**Aim of the exercise**
When the line containing "r2SCAN run on Zr5Ge3N" is reached, include it and end there; set down verbatim every line before it, starting at the top of the records.

+ + +

Computed values

Sc3In2GaN6 (C2/m) | GGA-PBE (remark: doubtful: the cell and its end members may not have kept one structure) | energy of mixing from ScInN2 and ScGaN2 in the P4/mmm structure: 3.268 meV/atom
r2SCAN run on Zr5Ge3N (P63/mcm) finished: N 2p orbital occupancy per atom = 4.1, normalized first moment of the occupied N 2p projected density of states about EF = -4.52 eV
r2SCAN run on τ-boride Al3B6Co20 finished: Co 3d orbital occupancy per atom = 7.8, normalized first moment of the occupied Co 3d projected density of states about EF = -2.37 eV, Al 3p orbital occupancy per atom = 2.5, normalized first moment of the occupied Al 3p projected density of states about EF = -4.03 eV, B 2p orbital occupancy per atom = 2.8, normalized first moment of the occupied B 2p projected density of states about EF = -4.58 eV
r2SCAN+rVV10 run on C17H22N2O2 (P1) finished: N 2p orbital occupancy per atom = 3.9, nitrogen 2p band centre (filled states only, valence band top at zero) = -6.18 eV
r2SCAN+U run on monoclinic CsNp2O7 (Pm) finished: Cs 5p orbital occupancy per atom = 5.9, cesium 5p band centre (filled states only, valence band top at zero) = -6.01 eV, Np 6d orbital occupancy per atom = 1.6, neptunium 6d band centre (filled states only, valence band top at zero) = -3.34 eV, Np 5f orbital occupancy per atom = 3.6, neptunium 5f band centre (filled states only, valence band top at zero) = -1.84 eV
r2SCAN run on Sc2MgTiC (P4/mmm) finished: Sc 3d orbital occupancy per atom = 1.9, normalized first moment of the occupied Sc 3d projected density of states about EF = -1.43 eV, Ti 3d orbital occupancy per atom = 2.8, normalized first moment of the occupied Ti 3d projected density of states about EF = -1.40 eV, C 2p orbital occupancy per atom = 3.6, normalized first moment of the occupied C 2p projected density of states about EF = -2.75 eV
r2SCAN run on tetragonal N4OTi8 (P-4m2) finished: Ti 3d orbital occupancy per atom = 2.7, normalized first moment of the occupied Ti 3d projected density of states about EF = -2.51 eV, O 2p orbital occupancy per atom = 4.9, normalized first moment of the occupied O 2p projected density of states about EF = -7.64 eV, N 2p orbital occupancy per atom = 4.2, normalized first moment of the occupied N 2p projected density of states about EF = -5.54 eV
r2SCAN+rVV10 run on orthorhombic C10H8Br2CdN2 (Pban) finished: C 2p orbital occupancy per atom = 2.8, carbon 2p band centre (filled states only, valence band top at zero) = -5.08 eV, Br 4p orbital occupancy per atom = 5.7, bromine 4p band centre (filled states only, valence band top at zero) = -1.12 eV
r2SCAN+rVV10 run on monoclinic C2H8CuMoN2O4 (P2_1/c) finished: Mo 4d orbital occupancy per atom = 3.5, molybdenum 4d band centre (filled states only, valence band top at zero) = -4.63 eV, C 2p orbital occupancy per atom = 2.9, carbon 2p band centre (filled states only, valence band top at zero) = -5.73 eV, O 2p orbital occupancy per atom = 4.8, oxygen 2p band centre (filled states only, valence band top at zero) = -3.10 eV
r2SCAN+rVV10 run on C16H12N2O5Zn (P21) finished: N 2p orbital occupancy per atom = 3.6, nitrogen 2p band centre (filled states only, valence band top at zero) = -4.50 eV, H 1s orbital occupancy per atom = 0.6, hydrogen 1s band centre (filled states only, valence band top at zero) = -5.92 eV, Zn 3d orbital occupancy per atom = 10, zinc 3d band centre (filled states only, valence band top at zero) = -3.99 eV
r2SCAN run on orthorhombic La3O7Te (Cmcm) finished: La 5d orbital occupancy per atom = 1.1, normalized first moment of the occupied La 5d projected density of states about EF = -4.36 eV, La 4f orbital occupancy per atom = 0.2, normalized first moment of the occupied La 4f projected density of states about EF = -3.39 eV, Te 5s orbital occupancy per atom = 1.2, normalized first moment of the occupied Te 5s projected density of states about EF = -9.77 eV
r2SCAN run on tetragonal LaO4Sb (I4_1/a) finished: La 5d orbital occupancy per atom = 1.1, lanthanum 5d band centre (filled states only, valence band top at zero) = -2.26 eV, La 4f orbital occupancy per atom = 0.2, lanthanum 4f band centre (filled states only, valence band top at zero) = -1.36 eV, Sb 5s orbital occupancy per atom = 0.7, antimony 5s band centre (filled states only, valence band top at zero) = -6.73 eV
r2SCAN run on tetragonal InPt2Sc2 (P4/mbm) finished: Sc 3d orbital occupancy per atom = 1.8, normalized first moment of the occupied Sc 3d projected density of states about EF = -2.62 eV, Pt 5d orbital occupancy per atom = 9.0, normalized first moment of the occupied Pt 5d projected density of states about EF = -3.55 eV, In 5s orbital occupancy per atom = 1.2, normalized first moment of the occupied In 5s projected density of states about EF = -5.87 eV
r2SCAN run on monoclinic Ag2BaIn3 (C2/m) finished: Ba 5p orbital occupancy per atom = 6.0, normalized first moment of the occupied Ba 5p projected density of states about EF = -13.83 eV, Ag 4d orbital occupancy per atom = 9.8, normalized first moment of the occupied Ag 4d projected density of states about EF = -5.04 eV, In 5s orbital occupancy per atom = 1.3, normalized first moment of the occupied In 5s projected density of states about EF = -5.32 eV
r2SCAN run on monoclinic Rh2S6Tl2U (C2/m) finished: U 5f orbital occupancy per atom = 3.0, uranium 5f band centre (filled states only, valence band top at zero) = -0.77 eV, S 3p orbital occupancy per atom = 4.4, sulfur 3p band centre (filled states only, valence band top at zero) = -3.64 eV
r2SCAN run on trigonal AcO6ScU (P-31c) finished: Sc 3d orbital occupancy per atom = 1.2, scandium 3d band centre (filled states only, valence band top at zero) = -2.29 eV, Ac 6d orbital occupancy per atom = 0.9, actinium 6d band centre (filled states only, valence band top at zero) = -2.43 eV, Ac 5f orbital occupancy per atom = 0.4, actinium 5f band centre (filled states only, valence band top at zero) = -1.76 eV
r2SCAN run on orthorhombic In2Ir2RhY3Zn (Amm2) finished: Zn 3d orbital occupancy per atom = 9.9, normalized first moment of the occupied Zn 3d projected density of states about EF = -7.11 eV, In 5s orbital occupancy per atom = 1.2, normalized first moment of the occupied In 5s projected density of states about EF = -6.16 eV, In 5p orbital occupancy per atom = 2.1, normalized first moment of the occupied In 5p projected density of states about EF = -2.96 eV
r2SCAN run on Y6PdAl2 (P42/mnm) finished: Y 4d orbital occupancy per atom = 2.0, normalized first moment of the occupied Y 4d projected density of states about EF = -1.50 eV, Pd 4d orbital occupancy per atom = 9.3, normalized first moment of the occupied Pd 4d projected density of states about EF = -3.60 eV, Al 3p orbital occupancy per atom = 2.5, normalized first moment of the occupied Al 3p projected density of states about EF = -1.75 eV
r2SCAN run on orthorhombic Ag5F2O4V (Amm2) finished: F 2p orbital occupancy per atom = 5.7, fluorine 2p band centre (filled states only, valence band top at zero) = -3.92 eV
r2SCAN+rVV10 run on rhombohedral BaCaClP (R3m) finished: Ba 5p orbital occupancy per atom = 6.0, barium 5p band centre (filled states only, valence band top at zero) = -12.70 eV, P 3p orbital occupancy per atom = 5.0, phosphorus 3p band centre (filled states only, valence band top at zero) = -0.52 eV, Cl 3p orbital occupancy per atom = 5.8, chlorine 3p band centre (filled states only, valence band top at zero) = -4.68 eV
r2SCAN+rVV10 run on triclinic C14H8Cd3N10S6 (P-1) finished: Cd 4d orbital occupancy per atom = 10, cadmium 4d band centre (filled states only, valence band top at zero) = -7.09 eV, C 2p orbital occupancy per atom = 2.3, carbon 2p band centre (filled states only, valence band top at zero) = -4.76 eV, N 2p orbital occupancy per atom = 3.6, nitrogen 2p band centre (filled states only, valence band top at zero) = -3.69 eV
r2SCAN+rVV10 run on monoclinic Ag5Br4F2 (C2/m) finished: Ag 4d orbital occupancy per atom = 9.8, normalized first moment of the occupied Ag 4d projected density of states about EF = -2.77 eV, Br 4p orbital occupancy per atom = 5.4, normalized first moment of the occupied Br 4p projected density of states about EF = -2.62 eV, F 2p orbital occupancy per atom = 5.7, normalized first moment of the occupied F 2p projected density of states about EF = -4.15 eV
r2SCAN+U+rVV10 run on monoclinic CuF2·2H2O (C2/m) finished: Cu 3d orbital occupancy per atom = 9.1, copper 3d band centre (filled states only, valence band top at zero) = -2.49 eV, O 2p orbital occupancy per atom = 5.1, oxygen 2p band centre (filled states only, valence band top at zero) = -3.66 eV, H 1s orbital occupancy per atom = 0.3, hydrogen 1s band centre (filled states only, valence band top at zero) = -6.76 eV
r2SCAN run on monoclinic O5PaTc (C2/c) finished: Pa 6d orbital occupancy per atom = 1.5, normalized first moment of the occupied Pa 6d projected density of states about EF = -4.54 eV, Pa 5f orbital occupancy per atom = 1.5, normalized first moment of the occupied Pa 5f projected density of states about EF = -3.23 eV, Tc 4d orbital occupancy per atom = 4.5, normalized first moment of the occupied Tc 4d projected density of states about EF = -4.46 eV
r2SCAN+rVV10 run on orthorhombic BaCaCdSb2 (Cmc2_1) finished: Ba 5p orbital occupancy per atom = 6.0, barium 5p band centre (filled states only, valence band top at zero) = -13.84 eV, Cd 4d orbital occupancy per atom = 10, cadmium 4d band centre (filled states only, valence band top at zero) = -9.07 eV, Sb 5s orbital occupancy per atom = 1.8, antimony 5s band centre (filled states only, valence band top at zero) = -8.90 eV
r2SCAN run on tetragonal GaHf2Ti (P4/mmm) finished: Hf 5d orbital occupancy per atom = 3.2, normalized first moment of the occupied Hf 5d projected density of states about EF = -1.80 eV, Ti 3d orbital occupancy per atom = 2.8, normalized first moment of the occupied Ti 3d projected density of states about EF = -1.31 eV, Ga 4s orbital occupancy per atom = 1.1, normalized first moment of the occupied Ga 4s projected density of states about EF = -7.12 eV
r2SCAN run on orthorhombic AgO4S (Pnma) finished: Ag 4d orbital occupancy per atom = 9.4, silver 4d band centre (filled states only, valence band top at zero) = -2.52 eV, S 3p orbital occupancy per atom = 1.2, sulfur 3p band centre (filled states only, valence band top at zero) = -6.63 eV, O 2p orbital occupancy per atom = 4.9, oxygen 2p band centre (filled states only, valence band top at zero) = -3.56 eV
r2SCAN+U run on orthorhombic Li3MoO4 (Pmmn) finished: Mo 4d orbital occupancy per atom = 3.6, molybdenum 4d band centre (filled states only, valence band top at zero) = -5.22 eV, O 2p orbital occupancy per atom = 5.1, oxygen 2p band centre (filled states only, valence band top at zero) = -4.07 eV
r2SCAN+rVV10 run on monoclinic BaLiSe3U (P2_1/m) finished: Ba 5p orbital occupancy per atom = 6.0, normalized first moment of the occupied Ba 5p projected density of states about EF = -14.38 eV, U 6d orbital occupancy per atom = 2.1, U 5f orbital occupancy per atom = 3.1, normalized first moment of the occupied U 5f projected density of states about EF = -0.75 eV, Se 4p orbital occupancy per atom = 4.9
r2SCAN run on triclinic O7Pb4Rb2 (P-1) finished: O 2p orbital occupancy per atom = 5.0, oxygen 2p band centre (filled states only, valence band top at zero) = -2.10 eV
r2SCAN+rVV10 run on monoclinic As4Cl2Cu2S3 (P2_1/m) finished: Cl 3p orbital occupancy per atom = 5.6, chlorine 3p band centre (filled states only, valence band top at zero) = -3.23 eV
r2SCAN+rVV10 run on orthorhombic AsLaSe (Pnma) finished: Se 4p orbital occupancy per atom = 4.6, normalized first moment of the occupied Se 4p projected density of states about EF = -2.30 eV
r2SCAN+rVV10 run on monoclinic Cl6Cs2RbTl3 (C2/m) finished: Tl 6p orbital occupancy per atom = 0.7, Cl 3p orbital occupancy per atom = 5.6, chlorine 3p band centre (filled states only, valence band top at zero) = -1.40 eV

First-principles data

Br3LiSn [P21/m] (applied [100]–[010] shear of +2.25%) was studied in GGA-PBEsol, where its static permittivity equals 15.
First-principles data

r2SCAN predicts that Mg2CoPN4 in I-42m has a magnetic moment per atom of 0.0 μ_B/atom.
{"compound": "zinc blende AlN with Ca on 16.7% of the cation sites and Si on 16.7% of the cation sites", "system": "stress-free, one quasi-random Al32Ca8Si8N48 cell", "method": "r²SCAN+rVV10", "effective coordination number of Al": 3.8, "mean bond length of Al [Å]": 1.897, "effective coordination number of Si": 3.9, "mean bond length of Si [Å]": 1.779, "effective coordination number of Ca": 4.0, "mean bond length of Ca [Å]": 2.234}
{"compound": "antipolar Pbca-Hf0.5Zr0.5O2 with 6.25% of the host cations replaced by aluminum and 1.56% of the oxygen sites left vacant to compensate", "system": "clamped to the polar phase's (111) plane at +2% biaxial strain, in its own lowest orientation, one quasi-random Hf15Zr15Al2O63 cell", "method": "r²SCAN+rVV10", "effective coordination number of Al": 4.8, "mean bond length of Al [Å]": 1.905, "effective coordination number of Hf": 6.8, "mean bond length of Hf [Å]": 2.142, "effective coordination number of Zr": 6.6, "mean bond length of Zr [Å]": 2.152}
{"compound": "wurtzite Al0.67Sc0.33N with Ca on 4.17% of the cation sites and O on 4.17% of the anion sites", "system": "stress-free, one quasi-random Al30Sc16Ca2N46O2 cell", "method": "r²SCAN+rVV10", "effective coordination number of Al": 4.0, "mean bond length of Al [Å]": 1.908, "effective coordination number of Sc": 4.0, "mean bond length of Sc [Å]": 2.079, "effective coordination number of Ca": 4.1, "mean bond length of Ca [Å]": 2.258}
{"compound": "Be-Hf co-doped wurtzite AlN with 12.5% Be and 12.5% Hf on the cation sites", "system": "stress-free, one quasi-random Al36Be6Hf6N48 cell", "method": "r²SCAN+rVV10", "effective coordination number of Al": 4.0, "mean bond length of Al [Å]": 1.892, "effective coordination number of Hf": 4.0, "mean bond length of Hf [Å]": 2.035, "effective coordination number of Be": 3.8, "mean bond length of Be [Å]": 1.825}
{"compound": "layered hexagonal AlN alloyed with Sc (8.33% of the cation sublattice), flat layers imposed", "system": "clamped to the wurtzite phase's (0001) plane at -3% biaxial strain, one quasi-random Al44Sc4N48 cell", "method": "r²SCAN+rVV10", "effective coordination number of Al": 3.1, "mean bond length of Al [Å]": 1.753, "effective coordination number of Sc": 3.9, "mean bond length of Sc [Å]": 1.960, "effective coordination number of N": 3.1, "mean bond length of N [Å]": 1.761}
{"compound": "rock salt AlN with Be on 12.5% of the cation sites and compensating vacancies on 4.17% of the N sites", "system": "stress-free, one quasi-random Al42Be6N46 cell", "method": "r²SCAN+rVV10", "effective coordination number of Al": 5.7, "mean bond length of Al [Å]": 2.001, "effective coordination number of Be": 3.7, "mean bond length of Be [Å]": 1.816, "effective coordination number of N": 5.6, "mean bond length of N [Å]": 1.980}
{"compound": "Al-doped orthorhombic Pbcn HfO2 with 6.25% of cation sites doped and charge-compensating O vacancies on 1.56% of O sites", "system": "clamped to the polar phase's (111) plane at +2% biaxial strain, in its own lowest orientation, one quasi-random Hf30Al2O63 cell", "method": "r²SCAN+rVV10", "effective coordination number of Al": 5.4, "mean bond length of Al [Å]": 1.908, "effective coordination number of Hf": 5.8, "mean bond length of Hf [Å]": 2.086, "effective coordination number of O": 2.9, "mean bond length of O [Å]": 2.073}
{"compound": "h-BN-like Al0.75Sc0.25N with 6.25% Zr and 2.08% compensating vacancies on the cation sublattice, constrained to be planar", "system": "stress-free, one quasi-random Al32Sc12Zr3N48 cell", "method": "r²SCAN+rVV10", "effective coordination number of Al": 4.4, "mean bond length of Al [Å]": 1.965, "effective coordination number of Sc": 4.8, "mean bond length of Sc [Å]": 2.109, "effective coordination number of Zr": 4.8, "mean bond length of Zr [Å]": 2.101}
{"compound": "NaCl-type Al0.67Sc0.33N with Lu substituting 12.5% of the cations", "system": "stress-free, one quasi-random Al26Sc16Lu6N48 cell", "method": "r²SCAN+rVV10", "effective coordination number of Al": 5.7, "mean bond length of Al [Å]": 2.092, "effective coordination number of Sc": 5.8, "mean bond length of Sc [Å]": 2.187, "effective coordination number of Lu": 5.8, "mean bond length of Lu [Å]": 2.234}
{"compound": "hexagonal Al0.75Sc0.25N (layered, basal planes fixed flat) with site occupancies of 8.33% Hf (cation) and 8.33% C (anion)", "system": "stress-free, one quasi-random Al32Sc12Hf4C4N44 cell", "method": "r²SCAN+rVV10", "effective coordination number of Al": 4.4, "mean bond length of Al [Å]": 1.980, "effective coordination number of Hf": 4.8, "mean bond length of Hf [Å]": 2.105, "effective coordination number of Sc": 4.8, "mean bond length of Sc [Å]": 2.120}
{"compound": "layered hexagonal AlN alloyed with In (8.33% of the cation sublattice), flat layers imposed", "system": "clamped to the wurtzite phase's (0001) plane at +2% biaxial strain, one quasi-random Al44In4N48 cell", "method": "r²SCAN+rVV10", "effective coordination number of Al": 3.8, "mean bond length of Al [Å]": 1.869, "effective coordination number of In": 4.3, "mean bond length of In [Å]": 2.087, "effective coordination number of N": 3.7, "mean bond length of N [Å]": 1.878}
{"compound": "wurtzite Al0.67Sc0.33N doped with 12.5% Y on the cation sites", "system": "stress-free, one quasi-random Al26Sc16Y6N48 cell", "method": "r²SCAN+rVV10", "effective coordination number of Al": 3.9, "mean bond length of Al [Å]": 1.916, "effective coordination number of Sc": 4.0, "mean bond length of Sc [Å]": 2.098, "effective coordination number of Y": 4.2, "mean bond length of Y [Å]": 2.232}
{"compound": "Zn-Ti co-doped wurtzite AlN with 16.7% Zn and 16.7% Ti on the cation sites", "system": "(0001) film at -3% biaxial strain, one quasi-random Al32Zn8Ti8N48 cell", "method": "r²SCAN+rVV10", "effective coordination number of Al": 3.9, "mean bond length of Al [Å]": 1.866, "effective coordination number of Zn": 3.9, "mean bond length of Zn [Å]": 1.993, "effective coordination number of Ti": 3.9, "mean bond length of Ti [Å]": 1.899}
{"compound": "cubic zinc-blende AlN with 12.5% of the cations substituted by Mg and 12.5% by Sn", "system": "stress-free, one quasi-random Al36Mg6Sn6N48 cell", "method": "r²SCAN+rVV10", "effective coordination number of Al": 4.0, "mean bond length of Al [Å]": 1.899, "effective coordination number of Sn": 4.0, "mean bond length of Sn [Å]": 2.049, "effective coordination number of Mg": 4.0, "mean bond length of Mg [Å]": 2.047}
{"compound": "rock salt Al0.67Sc0.33N with Lu on 16.7% of the cation sites", "system": "stress-free, one quasi-random Al24Sc16Lu8N48 cell", "method": "r²SCAN+rVV10", "effective coordination number of Al": 5.7, "mean bond length of Al [Å]": 2.096, "effective coordination number of Sc": 5.8, "mean bond length of Sc [Å]": 2.197, "effective coordination number of Lu": 5.9, "mean bond length of Lu [Å]": 2.251}
{"compound": "Sr-Ti co-doped wurtzite AlN with 8.33% Sr and 8.33% Ti on the cation sites", "system": "stress-free, one quasi-random Al40Sr4Ti4N48 cell", "method": "r²SCAN+rVV10", "effective coordination number of Al": 3.9, "mean bond length of Al [Å]": 1.900, "effective coordination number of Sr": 4.1, "mean bond length of Sr [Å]": 2.364, "effective coordination number of Ti": 4.0, "mean bond length of Ti [Å]": 1.945}
{"compound": "polar orthorhombic (Pca21) ZrO2 with Al on 6.25% of the cation sites and Ta on 6.25% of the cation sites", "system": "(001) film at -2% biaxial strain, one quasi-random Zr28Al2Ta2O64 cell", "method": "r²SCAN+rVV10", "effective coordination number of Al": 5.3, "mean bond length of Al [Å]": 1.921, "effective coordination number of Zr": 6.7, "mean bond length of Zr [Å]": 2.127, "effective coordination number of Ta": 6.6, "mean bond length of Ta [Å]": 2.030}
{"compound": "perovskite phase of LaAlO3", "system": "(111) film at -2% biaxial strain, space group C2/m", "method": "r²SCAN+rVV10", "remark": "not checked against measurements; its symmetry isn't settled", "effective coordination number of Al": 6, "largest displacement of Al from its ideal site [Å]": 0.00, "largest displacement of O from its ideal site [Å]": 0.16}
{"compound": "layered hexagonal (held flat) AlN with Zn on 8.33% of the cation sites and Ti on 8.33% of the cation sites", "system": "stress-free, one quasi-random Al40Zn4Ti4N48 cell", "method": "r²SCAN+rVV10", "effective coordination number of Al": 4.6, "mean bond length of Al [Å]": 1.946, "effective coordination number of Zn": 4.7, "mean bond length of Zn [Å]": 2.061, "effective coordination number of Ti": 4.7, "mean bond length of Ti [Å]": 1.974}
{"compound": "(Mg, Ta) co-doped layered hexagonal AlN with 25% Mg and 12.5% Ta on the cation sites, layers held flat", "system": "clamped to the wurtzite phase's (0001) plane at +3% biaxial strain, one quasi-random Al30Mg12Ta6N48 cell", "method": "r²SCAN+rVV10", "effective coordination number of Al": 4.2, "mean bond length of Al [Å]": 1.918, "effective coordination number of Ta": 4.5, "mean bond length of Ta [Å]": 1.984, "effective coordination number of Mg": 4.5, "mean bond length of Mg [Å]": 2.044}
{"compound": "wurtzite AlN with Gd on 33.3% of the cation sites", "system": "(0001) film at +1% biaxial strain, one quasi-random Al32Gd16N48 cell", "method": "r²SCAN+rVV10", "effective coordination number of Al": 3.9, "mean bond length of Al [Å]": 1.931, "effective coordination number of Gd": 4.1, "mean bond length of Gd [Å]": 2.268, "effective coordination number of N": 3.3, "mean bond length of N [Å]": 1.975}
{"compound": "layered hexagonal AlN alloyed with Gd (16.7% of the cation sublattice), flat layers imposed", "system": "clamped to the wurtzite phase's (0001) plane at 0% biaxial strain, one quasi-random Al40Gd8N48 cell", "method": "r²SCAN+rVV10", "effective coordination number of Al": 3.4, "mean bond length of Al [Å]": 1.836, "effective coordination number of Gd": 4.3, "mean bond length of Gd [Å]": 2.202, "effective coordination number of N": 3.0, "mean bond length of N [Å]": 1.847}
{"compound": "Zn-Sn co-doped wurtzite AlN with 12.5% Zn and 12.5% Sn on the cation sites", "system": "stress-free, one quasi-random Al36Zn6Sn6N48 cell", "method": "r²SCAN+rVV10", "effective coordination number of Al": 3.9, "mean bond length of Al [Å]": 1.895, "effective coordination number of Sn": 4.0, "mean bond length of Sn [Å]": 2.045, "effective coordination number of Zn": 3.9, "mean bond length of Zn [Å]": 2.029}
{"compound": "wurtzite AlN doped with 27.1% Sc on the cation sites", "system": "(0001) film at 0% biaxial strain, one quasi-random Al35Sc13N48 cell", "method": "r²SCAN+rVV10", "effective coordination number of Al": 4.0, "mean bond length of Al [Å]": 1.903, "effective coordination number of Sc": 4.0, "mean bond length of Sc [Å]": 2.071, "effective coordination number of N": 3.8, "mean bond length of N [Å]": 1.933}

+ + +

**Exercise solution**
Computed values

Sc3In2GaN6 (C2/m) | GGA-PBE (remark: doubtful: the cell and its end members may not have kept one structure) | energy of mixing from ScInN2 and ScGaN2 in the P4/mmm structure: 3.268 meV/atom
r2SCAN run on Zr5Ge3N (P63/mcm) finished: N 2p orbital occupancy per atom = 4.1, normalized first moment of the occupied N 2p projected density of states about EF = -4.52 eV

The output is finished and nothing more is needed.